### Your instructions
Copy every line that contains the string "coordinates" from the entries below.

--- Working data Enclosed Below ---

# Simulated properties of Al5Bi2Cl21, polymorph F1 (part 5 of 7)

The nominal charges in Al5Bi2Cl21 are Al +3, Bi +3 and Cl -1. A structure search gave the polymorphs and their orderings their names. “The learned potential” is the interatomic potential of that search. Our DFT code, like VASP, is a plane-wave DFT code. These logs supplement a report on the compound, whose other calculations supply the inputs that aren't derived here.

F1-1, one ordering of polymorph F1, as relaxed in r²SCAN+rVV10 with no U, in fractional coordinates:
P1; a 10.136, b 10.767, c 13.074, α 87.6, β 89.6, γ 76.0
Al 0.271 0.934 0.327
Al 0.163 0.342 0.819
Al 0.749 0.064 0.683
Al 0.123 0.524 0.596
Al 0.384 0.376 0.007
Al 0.305 0.751 0.549
Al 0.713 0.244 0.456
Al 0.575 0.598 0.980
Al 0.976 0.118 0.862
Al 0.896 0.473 0.419
Bi 0.549 0.813 0.743
Bi 0.477 0.171 0.251
Bi 0.809 0.668 0.176
Bi 0.017 0.935 0.118
Cl 0.920 0.429 0.245
Cl 0.951 0.177 0.031
Cl 0.223 0.156 0.293
Cl 0.740 0.194 0.286
Cl 0.613 0.378 0.010
Cl 0.153 0.390 0.991
Cl 0.189 0.308 0.645
Cl 0.254 0.968 0.502
Cl 0.520 0.066 0.687
Cl 0.980 0.063 0.692
Cl 0.941 0.255 0.460
Cl 0.481 0.252 0.442
Cl 0.441 0.158 0.042
Cl 0.519 0.819 0.952
Cl 0.749 0.930 0.125
Cl 0.287 0.898 0.153
Cl 0.205 0.122 0.855
Cl 0.746 0.118 0.853
Cl 0.769 0.028 0.508
Cl 0.829 0.692 0.381
Cl 0.077 0.743 0.554
Cl 0.538 0.739 0.552
Cl 0.503 0.925 0.326
Cl 0.039 0.948 0.325
Cl 0.041 0.902 0.914
Cl 0.103 0.559 0.770
Cl 0.347 0.597 0.973
Cl 0.807 0.588 0.984
Cl 0.807 0.845 0.722
Cl 0.286 0.807 0.719
Cl 0.319 0.717 0.373
Cl 0.358 0.412 0.182
Cl 0.669 0.464 0.419
Cl 0.125 0.471 0.425
Cl 0.070 0.679 0.143
Cl 0.558 0.628 0.156
Cl 0.603 0.564 0.805
Cl 0.688 0.281 0.630
Cl 0.936 0.335 0.817
Cl 0.392 0.338 0.833
Cl 0.350 0.533 0.589
Cl 0.893 0.525 0.591
Al has 6 Cl at 2.30–2.35 Å; Bi has 6 Cl at 2.67–2.79 Å.
By those neighbours, the Al polyhedra share edges with one another and form isolated groups; the Bi polyhedra share edges with one another and form isolated groups. All the bonds between cations and anions together form sheets.

F1-3, an ordering of polymorph F1, as relaxed in r²SCAN+rVV10 with no U, in fractional coordinates:
P1; a 10.158, b 10.767, c 13.055, α 87.5, β 89.7, γ 76.0
Al 0.279 0.968 0.303
Al 0.144 0.323 0.824
Al 0.557 0.831 0.730
Al 0.469 0.191 0.274
Al 0.844 0.651 0.192
Al 0.737 0.056 0.677
Al 0.106 0.507 0.598
Al 0.694 0.238 0.454
Al 0.961 0.096 0.861
Al 0.880 0.465 0.414
Bi 0.047 0.886 0.104
Bi 0.383 0.381 0.027
Bi 0.308 0.757 0.543
Bi 0.588 0.651 0.984
Cl 0.895 0.433 0.238
Cl 0.938 0.129 0.037
Cl 0.240 0.187 0.270
Cl 0.698 0.188 0.283
Cl 0.643 0.394 0.002
Cl 0.124 0.366 0.997
Cl 0.163 0.290 0.649
Cl 0.244 0.006 0.477
Cl 0.510 0.046 0.678
Cl 0.966 0.054 0.686
Cl 0.921 0.246 0.448
Cl 0.465 0.239 0.445
Cl 0.498 0.142 0.101
Cl 0.539 0.893 0.899
Cl 0.794 0.873 0.155
Cl 0.302 0.927 0.129
Cl 0.187 0.104 0.860
Cl 0.730 0.108 0.849
Cl 0.759 0.021 0.503
Cl 0.827 0.682 0.367
Cl 0.051 0.726 0.562
Cl 0.570 0.767 0.561
Cl 0.506 0.972 0.315
Cl 0.047 0.979 0.291
Cl 0.022 0.878 0.895
Cl 0.085 0.540 0.775
Cl 0.317 0.641 0.986
Cl 0.855 0.618 0.015
Cl 0.782 0.838 0.721
Cl 0.328 0.831 0.736
Cl 0.330 0.747 0.336
Cl 0.404 0.409 0.233
Cl 0.651 0.459 0.419
Cl 0.112 0.456 0.427
Cl 0.073 0.641 0.190
Cl 0.614 0.663 0.190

--- End of Enclosed Working data ---

### Solved problem
F1-1, one ordering of polymorph F1, as relaxed in r²SCAN+rVV10 with no U, in fractional coordinates:
F1-3, an ordering of polymorph F1, as relaxed in r²SCAN+rVV10 with no U, in fractional coordinates:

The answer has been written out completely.